Your instructions:
Look through the entries that follow and return each line that has the string "vacancy".

Provided records:

Calculated properties

PBEsol run on AlN3ScY in P3m1, substitutional lead impurity at the yttrium site (Pb_{Y}), on 1 of 4 sublattice sites (remark: doubtful: the moment doesn't fit the electron count, so bands are partly filled on this k-mesh) finished: net spin magnetization integrated over the cell = 0.554 μB, maximum atom-resolved spin moment = 0.098 μB
rev-vdW-DF2 run on AlN4ScY2 in R-3m, substitutional carbon impurity at the nitrogen site (C_{N}) (next to 3 Al and 3 Y), on 1 of 16 sublattice sites finished: net spin magnetization integrated over the cell = 0.926 μB, maximum atom-resolved spin moment = 0.256 μB
PBEsol run on Bi2InSbS2Te4, Mg substituting for Bi (site 2 of 2) in a sheet, 1 in 4 (remark: doubtful: the moment doesn't fit the electron count, so bands are partly filled on this k-mesh) finished: net spin magnetization integrated over the cell = 0.739 μB, maximum atom-resolved spin moment = 0.069 μB
LDA run on Al3B2GaP6 in Cm, substitutional nickel impurity at the aluminum site (Ni_{Al}) (site 2 of 3), on 1 of 9 sublattice sites (remark: doubtful) finished: net spin magnetization integrated over the cell = 0.356 μB, maximum atom-resolved spin moment = 0.134 μB
PBE+D3(BJ) run on Se2Si in P2_1/c, substitutional chlorine impurity at the selenium site (Cl_{Se}) (site 1 of 4), Cl doping level: 3.12% finished: net spin magnetization integrated over the cell = 1.001 μB, maximum atom-resolved spin moment = 0.227 μB
PBE run on GeO4Ti in P-42_1m, substitutional niobium impurity at the titanium site (Nb_{Ti}), on 1 of 4 sublattice sites finished: net spin magnetization integrated over the cell = 0.969 μB, maximum atom-resolved spin moment = 0.188 μB
r2SCAN run on Al3As5GaIn in R3m, substitutional zinc impurity at the indium site (Zn_{In}), on 1 of 4 sublattice sites (remark: doubtful: the moment doesn't fit the electron count, so bands are partly filled on this k-mesh) finished: net spin magnetization integrated over the cell = 0.556 μB, maximum atom-resolved spin moment = 0.057 μB
LDA run on Ti2N2O in Cmc21, neutral N interstitial, 30-atom cell finished: net spin magnetization integrated over the cell = 1 μB, maximum atom-resolved spin moment = 0.206 μB
HSEsol run on Mg3O4Zn in Pm-3m, substitutional silver impurity at the zinc site (Ag_{Zn}), on 1 of 4 sublattice sites (remark: doubtful) finished: net spin magnetization integrated over the cell = 0.000 μB, maximum atom-resolved spin moment = 0.000 μB
r2SCAN run on rutile F2Mg in P4_2/mnm, neutral hydrogen interstitial defect (H_{i}), 24-site supercell finished: net spin magnetization integrated over the cell = 1 μB, maximum atom-resolved spin moment = 0.629 μB
PBE run on cubic SrZrO3 in Pm-3m, N substituting for O, 4.17% N finished: net spin magnetization integrated over the cell = 1 μB, maximum atom-resolved spin moment = 0.465 μB
r2SCAN+D3(BJ)-ATM run on ferroelectric orthorhombic O2Zr, substitutional nitrogen impurity at the oxygen site (N_{O}) (3-fold site), on 1 of 16 sublattice sites finished: net spin magnetization integrated over the cell = 1 μB, maximum atom-resolved spin moment = 0.649 μB
r2SCAN+rVV10 run on Al3BN4 in Cmc2_1, substitutional iron impurity at the aluminum site (Fe_{Al}) (site 2 of 2), on 1 of 18 sublattice sites finished: net spin magnetization integrated over the cell = 5 μB, maximum atom-resolved spin moment = 3.466 μB
r2SCAN+D3(BJ) run on Mo2S2SeTe in P3m1, neutral molybdenum vacancy (V_{Mo}) (next to 3 S and 3 Se), 24-site supercell (remark: doubtful) finished: net spin magnetization integrated over the cell = 0.443 μB, maximum atom-resolved spin moment = 0.218 μB
PBE run on Ta2O5 in Cmmm, Ti substituting for Ta, 1 in 8 (remark: doubtful) finished: net spin magnetization integrated over the cell = 0.000 μB, maximum atom-resolved spin moment = 0.000 μB
PBEsol run on As2Ga3InP2 in Pmm2, neutral phosphorus vacancy (V_{P}) (next to 2 Ga and 2 In), in-plane biaxial strain of +1%, (001)-oriented ({001} in the tetragonal setting), supercell size 32 atoms (remark: doubtful) finished: net spin magnetization integrated over the cell = 0.292 μB, maximum atom-resolved spin moment = 0.034 μB
optB88-vdW run on O5PSb in C2/c, substitutional fluorine impurity at the oxygen site (F_{O}) (site 3 of 3), on 1 of 20 sublattice sites finished: net spin magnetization integrated over the cell = 0.969 μB, maximum atom-resolved spin moment = 0.261 μB
r2SCAN+rVV10 run on MnSb2Se4 in P-1, neutral interstitial antimony (Sb_{i}), 28-site supercell (remark: not the ground state) finished: net spin magnetization integrated over the cell = 19 μB, maximum atom-resolved spin moment = 4.345 μB
r2SCAN run on α-Ge3N4, substitutional aluminum impurity at the germanium site (Al_{Ge}) (site 2 of 2), on 1 of 12 sublattice sites (remark: doubtful) finished: net spin magnetization integrated over the cell = 0.500 μB, maximum atom-resolved spin moment = 0.178 μB
PBE run on alpha-Si3N4 in P31c, Al substituting for Si (site 2 of 2), 1 in 12 (remark: doubtful) finished: net spin magnetization integrated over the cell = 0.487 μB, maximum atom-resolved spin moment = 0.060 μB
PBE run on xenotime-type AsLuO4, neutral lutetium vacancy (V_{Lu}), 48-site supercell finished: net spin magnetization integrated over the cell = 3 μB, maximum atom-resolved spin moment = 0.281 μB
LDA run on Al3InO6 in R3, substitutional mercury impurity at the aluminum site (Hg_{Al}) (site 2 of 3), on 1 of 12 sublattice sites finished: net spin magnetization integrated over the cell = 1 μB, maximum atom-resolved spin moment = 0.153 μB
PBE+D3(BJ) run on AgIO4 in I-42m, substitutional sulfur impurity at the iodine site (S_{I}), on 1 of 4 sublattice sites (remark: doubtful) finished: net spin magnetization integrated over the cell = 0.999 μB, maximum atom-resolved spin moment = 0.136 μB
r2SCAN run on Al2BiIn2P3 in Pm, substitutional germanium impurity at the bismuth site (Ge_{Bi}), on 1 of 4 sublattice sites (remark: doubtful) finished: net spin magnetization integrated over the cell = 0.333 μB, maximum atom-resolved spin moment = 0.031 μB
PBE+D3(BJ) run on GeSSe3Sn in P3m1, substitutional phosphorus impurity at the selenium site (P_{Se}) (site 3 of 3), on 1 of 12 sublattice sites (remark: doubtful) finished: net spin magnetization integrated over the cell = 0.187 μB, maximum atom-resolved spin moment = 0.040 μB
PBEsol run on Hf3O8Zr in Amm2, substitutional niobium impurity at the hafnium site (Nb_{Hf}) (site 1 of 2), on 1 of 6 sublattice sites finished: net spin magnetization integrated over the cell = 0.999 μB, maximum atom-resolved spin moment = 0.725 μB
r2SCAN run on periclase (MgO), substitutional fluorine impurity at the oxygen site (F_{O}), F doping level: 6.25% (remark: doubtful) finished: net spin magnetization integrated over the cell = 0.343 μB, maximum atom-resolved spin moment = 0.007 μB
r2SCAN run on rock-salt MgS in Fm-3m, neutral Mg interstitial, 54-atom cell (remark: doubtful: the moment doesn't fit the electron count, so bands are partly filled on this k-mesh) finished: net spin magnetization integrated over the cell = 1.25 μB, maximum atom-resolved spin moment = 0.048 μB
PBEsol run on anhydrite (CaSO4) in Cmcm, In substituting for Ca, 1 in 8 finished: net spin magnetization integrated over the cell = 1 μB, maximum atom-resolved spin moment = 0.268 μB
PBE run on AuO2Y in P6_3/mmc, substitutional nitrogen impurity at the oxygen site (N_{O}), doped at 1 in 16, biaxially strained by -1.5% in the (0001) plane finished: net spin magnetization integrated over the cell = 1.001 μB, maximum atom-resolved spin moment = 0.342 μB
vdW-DF run on high-pressure rhombohedral ClKO3, neutral chlorine vacancy (V_{Cl}), 45-site supercell finished: net spin magnetization integrated over the cell = 1 μB, maximum atom-resolved spin moment = 0.377 μB
PBE run on NbO8Sc2Ta in P2, substitutional cadmium impurity at the scandium site (Cd_{Sc}) (site 1 of 2), on 1 of 4 sublattice sites finished: net spin magnetization integrated over the cell = 1 μB, maximum atom-resolved spin moment = 0.200 μB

Your solution:
r2SCAN+D3(BJ) run on Mo2S2SeTe in P3m1, neutral molybdenum vacancy (V_{Mo}) (next to 3 S and 3 Se), 24-site supercell (remark: doubtful) finished: net spin magnetization integrated over the cell = 0.443 μB, maximum atom-resolved spin moment = 0.218 μB
PBEsol run on As2Ga3InP2 in Pmm2, neutral phosphorus vacancy (V_{P}) (next to 2 Ga and 2 In), in-plane biaxial strain of +1%, (001)-oriented ({001} in the tetragonal setting), supercell size 32 atoms (remark: doubtful) finished: net spin magnetization integrated over the cell = 0.292 μB, maximum atom-resolved spin moment = 0.034 μB
PBE run on xenotime-type AsLuO4, neutral lutetium vacancy (V_{Lu}), 48-site supercell finished: net spin magnetization integrated over the cell = 3 μB, maximum atom-resolved spin moment = 0.281 μB
vdW-DF run on high-pressure rhombohedral ClKO3, neutral chlorine vacancy (V_{Cl}), 45-site supercell finished: net spin magnetization integrated over the cell = 1 μB, maximum atom-resolved spin moment = 0.377 μB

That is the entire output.